> [EXERCISE AIM]: From the line that includes "O2 Zr1, P42/nmc, uniaxial" to the last line of the records, inclusive, repeat each line exactly.

> [EXERCISE INPUT]:

+++++

Simulation summary

Within r2SCAN meta-GGA, La3Ir2O [C2/c] is found to have a unscreened plasma energy of free electrons of 1.95 eV, a least unscreened plasma energy over polarisations of 1.73 eV, a lowest plasmon of 12.19 eV, a sunlight absorbed by an opaque piece of 53 %, a daylight through a 10 nm film of 32 % and a width of hyperbolic range of 0.00 eV.
Within r2SCAN meta-GGA, Zr3PtAu2Al3 [P-62m] is found to have an interband ε2 (3 eV) of 11 and an interband ε2 (5 eV) of 10.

Simulation summary

crystal, space group, system, measured, functional, calculated direct band gap [eV]
Al1 B1 N2, P3m1, -, -, HSE06@PBE, 6.139
Ag2 O6 W1 Zr1, R-3, -, -, DFT (PBEsol), 1.443
InGa2ScN4, P3m1, +1% uniaxial strain along [0001], -, DFT (PBEsol), 1.079
O2 Zr1, P42/nmc, uniaxial strain ∥ [100]: -0.8%, "O2 Zr1 (tetragonal, P42/nmc): smallest direct gap 5.87 eV (film, nanostructure, 5 nm layers in Al2O3 nanolaminate, Al2O3 absorption subtracted, optical transmission and reflection)", DFT (PBEsol), 4.082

Computed values

B19 PdTi (Pmma, #51), (111) slab
functional: DFT (r2SCAN)
specific surface energy: 1.74 J/m2

B₃FeRh₆ (Cm, #8), (110) slab
functional: DFT (r2SCAN)
specific surface energy: 2.10 J/m2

## Ni4GeAs [Pnma]
r2SCAN results
net magnetic moment: 0.00 μB/atom

## BaMg7Zn56O64 [Cm]
r2SCAN results
net magnetic moment: 0.00 μB/atom

## Ta3Ga2 [P4_132]
r2SCAN results
net magnetic moment: 0.00 μB/atom

## Al2SiS [I-42d]
HSE06 results
net magnetic moment: 0.00 μB/atom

+++++

> [FINISHED TASK]:
O2 Zr1, P42/nmc, uniaxial strain ∥ [100]: -0.8%, "O2 Zr1 (tetragonal, P42/nmc): smallest direct gap 5.87 eV (film, nanostructure, 5 nm layers in Al2O3 nanolaminate, Al2O3 absorption subtracted, optical transmission and reflection)", DFT (PBEsol), 4.082

Computed values

B19 PdTi (Pmma, #51), (111) slab
functional: DFT (r2SCAN)
specific surface energy: 1.74 J/m2

B₃FeRh₆ (Cm, #8), (110) slab
functional: DFT (r2SCAN)
specific surface energy: 2.10 J/m2

## Ni4GeAs [Pnma]
r2SCAN results
net magnetic moment: 0.00 μB/atom

## BaMg7Zn56O64 [Cm]
r2SCAN results
net magnetic moment: 0.00 μB/atom

## Ta3Ga2 [P4_132]
r2SCAN results
net magnetic moment: 0.00 μB/atom

## Al2SiS [I-42d]
HSE06 results
net magnetic moment: 0.00 μB/atom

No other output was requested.